> **Work item**: Where the records below show a line containing "H -0.395 2.327 11.939", start copying; end with the line containing "Ta 0.039 1.197 11.711", and copy it too.

=== Begin Enclosure ===

Relaxed surfaces of Ta2H3 (Fdd2)

Miller indices refer to the conventional cell with roughly a = 7.2 Å, b = 6.8 Å, c = 7.1 Å. A slab's termination, or an adsorbate's site, needn't be the most stable one. Unless it was free, the lattice is the bulk crystal's, which may come from another functional.

A (101) slab (60 H and 40 Ta atoms), relaxed in r2SCAN with the first 32 atoms held:
100
Lattice="6.718 0 0 0 10.1638 0 0 0 27.557" pbc="T T F"
Ta 0.06 1.481 11.724
Ta 4.979 4.022 11.724
Ta 0.06 6.562 11.724
Ta 4.979 9.103 11.724
Ta 3.299 1.285 11.903
Ta 1.739 3.826 11.903
Ta 3.299 6.367 11.903
Ta 1.739 8.908 11.903
H 5.09 0.736 12.513
H 6.667 3.277 12.513
H 5.09 5.818 12.513
H 6.667 8.359 12.513
H 0 0.474 13.593
H 5.038 3.015 13.593
H 0 5.556 13.593
H 5.038 8.097 13.593
H 3.41 1.916 13.76
H 1.628 4.457 13.76
H 3.41 6.998 13.76
H 1.628 9.539 13.76
Ta 1.62 1.261 14.255
Ta 3.419 3.802 14.255
Ta 1.62 6.342 14.255
Ta 3.419 8.883 14.255
Ta 5.098 1.065 14.434
Ta 6.658 3.606 14.434
Ta 5.098 6.147 14.434
Ta 6.658 8.688 14.434
H 3.308 0.516 15.044
H 1.731 3.057 15.044
H 3.308 5.598 15.044
H 1.731 8.139 15.044
H 4.349 5.337 8.019
H 5.943 7.84 8.03
H 0.709 2.713 8.079
H 1.515 9.941 8.414
H 4.926 9.985 8.424
H 3.32 2.294 8.528
H 5.226 3.258 8.548
H 6.703 5.775 8.514
H 3.354 7.433 8.531
H 1.887 4.872 8.577
Ta 1.546 1.518 9.332
Ta 3.605 4.097 9.303
Ta 5.134 6.605 9.289
Ta 6.536 9.154 9.33
Ta 0.117 3.97 9.412
Ta 3.294 9.14 9.431
Ta 5.039 1.48 9.479
Ta 1.657 6.587 9.477
H 3.275 0.851 9.926
H 1.843 3.354 9.945
H 1.553 8.468 9.878
H 3.448 5.926 9.967
H 1.67 0.656 11.112
H 3.356 3.184 11.119
H 1.697 5.713 11.142
H 3.358 8.277 11.111
H 0.02 4.667 11.242
H 5.015 7.186 11.155
H 0.024 9.726 11.182
H 5.009 2.128 11.268
H 1.696 0.28 16.156
H 5.033 1.692 16.247
H 3.322 2.797 16.157
H 6.696 4.244 16.229
H 1.716 5.356 16.196
H 5.07 6.805 16.228
H 3.352 7.901 16.19
H 0.011 9.322 16.239
Ta 0.068 1.009 16.862
Ta 4.953 3.528 16.863
Ta 0.056 6.066 16.876
Ta 5.003 8.635 16.9
Ta 3.322 0.946 16.99
Ta 1.72 3.537 16.972
Ta 3.323 6.091 16.977
Ta 1.73 8.584 16.99
H 6.664 2.829 17.532
H 5.062 5.358 17.528
H 5.062 0.301 17.59
H 6.71 7.902 17.555
Ta 1.609 1.075 19.221
Ta 3.362 3.542 19.23
Ta 0.004 3.597 19.246
Ta 5.107 6.105 19.246
Ta 4.988 1.028 19.324
Ta 1.742 6.103 19.256
Ta 3.359 8.628 19.298
Ta 0.021 8.687 19.251
H 6.628 0.302 20.131
H 3.31 1.755 20.059
H 1.761 9.495 20.092
H 1.52 2.806 20.182
H 5.154 2.822 20.178
H 0.034 5.33 20.19
H 3.391 5.278 20.158
H 5.104 7.816 20.16
H 2.348 7.456 20.456
H 4.233 9.898 20.484

A (101) slab (30 H and 20 Ta atoms), relaxed in r2SCAN with the first 16 atoms held:
50
Lattice="5.0819 0 0 0 6.718 0 0 0 26.4768" pbc="T T F"
H 4.346 5.09 11.433
H 1.805 6.667 11.433
H 4.608 0 12.513
H 2.067 5.038 12.513
H 0.625 1.628 12.68
H 3.166 3.41 12.68
Ta 3.821 1.62 13.175
Ta 1.28 3.419 13.175
Ta 4.016 5.098 13.354
Ta 1.475 6.658 13.354
H 2.025 1.731 13.964
H 4.566 3.308 13.964
H 4.828 1.679 15.044
H 2.287 3.359 15.044
H 0.845 0.051 15.212
H 3.386 4.987 15.212
H 1.751 5.168 7.322
H 4.292 6.589 7.322
H 0.219 1.765 7.415
H 2.76 3.273 7.415
Ta 3.571 1.613 8.311
Ta 1.03 3.426 8.311
Ta 3.49 5.103 8.299
Ta 0.949 6.653 8.299
H 1.688 1.656 8.804
H 4.229 3.383 8.804
H 4.392 1.689 10.038
H 1.851 3.349 10.038
H 0.417 0.028 10.123
H 2.958 5.011 10.123
Ta 3.601 0.041 10.655
Ta 1.06 4.997 10.655
Ta 1.238 1.711 10.804
Ta 3.778 3.327 10.804
Ta 4.093 0.06 15.796
Ta 1.552 4.979 15.796
Ta 1.628 1.73 15.885
Ta 4.169 3.308 15.885
H 4.792 5.078 16.483
H 2.251 6.679 16.483
H 0.911 1.646 17.762
H 3.452 3.392 17.762
Ta 4.106 1.614 18.177
Ta 1.565 3.424 18.177
Ta 4.214 5.103 18.251
Ta 1.673 6.653 18.251
H 4.978 0.002 19.163
H 2.419 1.664 19.163
H 4.96 3.375 19.163
H 2.437 5.036 19.163

A (111) slab (18 H and 12 Ta atoms), relaxed in r2SCAN with the first 13 atoms held:
30
Lattice="4.8039 0 0 -2.3487 4.4494 0 0 0 26.6438" pbc="T T F"
H -1.09 3.966 11.093
H 1.312 3.989 11.107
Ta 2.548 2.456 11.493
H -0.395 2.327 11.939
H 1.187 1.156 12.056
Ta 0.146 4.256 12.647
H 2.007 3.904 12.95
Ta 0.009 1.429 13.586
H -1.215 4.287 14.064
Ta 2.411 2.783 14.454
H 3.607 1.374 15.136
H 1.205 1.397 15.151
Ta 0.092 4.314 15.536
H 2.397 3.489 7.091
H 2.239 0.666 7.752
Ta 0.117 0.76 7.908
H -0.443 2.656 7.856
Ta 2.602 2.394 8.646
Ta 0.13 3.946 9.414
H 1.208 2.391 10.015
Ta 0.054 0.905 10.492
H 1.956 4.102 15.904
H -1.258 3 16.061
Ta 0.002 1.679 16.697
Ta 2.39 3.312 17.601
Ta 2.346 0.272 18.145
H 1.197 1.814 18.236
H 3.533 1.805 18.225
H -1.305 3.723 19.109
H 1.289 3.696 19.107

A (211) slab (48 H and 32 Ta atoms), relaxed in r2SCAN with the first 30 atoms held:
80
Lattice="4.8039 0 0 0.2132 12.1815 0 0 0 26.5454" pbc="T T F"
Ta 4.866 7.193 11.45
Ta 0.092 4.08 11.503
H 3.535 2.667 11.602
H 1.258 5.638 11.626
H 3.66 5.654 11.647
H 1.24 8.741 11.581
Ta 0.039 1.197 11.711
Ta 4.919 10.401 11.659
H 1.901 0.765 11.88
H 1.954 3.811 11.88
Ta 2.517 11.39 12.927
Ta 2.548 8.277 12.979
H 3.482 0.757 13.058
Ta 2.358 2.417 13.136
H 1.187 6.864 13.079
H 3.714 9.835 13.103
H 1.312 9.851 13.124
Ta 2.494 5.395 13.188
H 4.356 4.962 13.357
H 4.409 8.008 13.357
Ta 4.759 3.406 14.404
Ta 4.79 0.293 14.456
H 1.133 4.954 14.535
H 1.152 1.85 14.58
H 3.554 1.867 14.601
Ta 4.813 6.614 14.612
H 3.642 11.061 14.556
Ta 4.95 9.592 14.665
H 1.847 0.024 14.834
H 2.007 9.16 14.834
H 4.843 6.564 7.633
H 0.558 9.605 7.697
H 0.333 3.468 7.752
H 3.047 2.815 8.327
H 3.519 0.334 8.395
H 2.063 5.415 8.418
H 1.049 0.332 8.474
H 3.569 9.49 8.587
Ta 4.662 2.032 8.943
Ta 0.199 5.079 8.882
H 2.12 7.719 8.861
Ta 0.152 8.058 8.86
Ta 4.881 11.032 8.945
H 3.565 4.576 10.037
Ta 2.375 0.008 10.097
H 1.24 1.564 10.135
Ta 2.417 3.043 10.114
Ta 2.458 6.154 10.11
Ta 2.524 9.096 10.15
H 1.447 10.667 10.115
H 4.37 8.786 10.516
H 4.4 11.909 10.568
H 1.081 3.105 16.01
Ta 2.417 4.615 16.019
H 3.64 6.145 16.048
Ta 2.439 7.676 16.004
Ta 2.365 1.63 16.095
H 1.145 6.15 16.101
H 3.675 9.189 16.051
Ta 2.491 10.776 16.066
H 4.274 1.079 16.242
H 4.283 4.177 16.261
H 1.206 10.241 17.413
Ta 4.833 11.778 17.387
H 0.995 1.124 17.457
Ta 4.674 2.745 17.507
Ta 4.846 8.738 17.534
Ta 4.764 5.76 17.611
Ta 2.313 3.804 18.573
Ta 2.419 6.916 18.592
Ta 2.572 10.025 18.646
Ta 2.336 0.722 18.654
H 4.354 7.261 18.783
H 4.498 10.206 18.793
H 3.462 5.339 19.135
H 1.196 5.427 19.132
H 1.386 8.516 19.116
H 1.158 2.373 19.197
H 3.493 2.351 19.159
H 2.533 11.467 19.939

=== End Enclosure ===

> **Response**:
H -0.395 2.327 11.939
H 1.187 1.156 12.056
Ta 0.146 4.256 12.647
H 2.007 3.904 12.95
Ta 0.009 1.429 13.586
H -1.215 4.287 14.064
Ta 2.411 2.783 14.454
H 3.607 1.374 15.136
H 1.205 1.397 15.151
Ta 0.092 4.314 15.536
H 2.397 3.489 7.091
H 2.239 0.666 7.752
Ta 0.117 0.76 7.908
H -0.443 2.656 7.856
Ta 2.602 2.394 8.646
Ta 0.13 3.946 9.414
H 1.208 2.391 10.015
Ta 0.054 0.905 10.492
H 1.956 4.102 15.904
H -1.258 3 16.061
Ta 0.002 1.679 16.697
Ta 2.39 3.312 17.601
Ta 2.346 0.272 18.145
H 1.197 1.814 18.236
H 3.533 1.805 18.225
H -1.305 3.723 19.109
H 1.289 3.696 19.107

A (211) slab (48 H and 32 Ta atoms), relaxed in r2SCAN with the first 30 atoms held:
80
Lattice="4.8039 0 0 0.2132 12.1815 0 0 0 26.5454" pbc="T T F"
Ta 4.866 7.193 11.45
Ta 0.092 4.08 11.503
H 3.535 2.667 11.602
H 1.258 5.638 11.626
H 3.66 5.654 11.647
H 1.24 8.741 11.581
Ta 0.039 1.197 11.711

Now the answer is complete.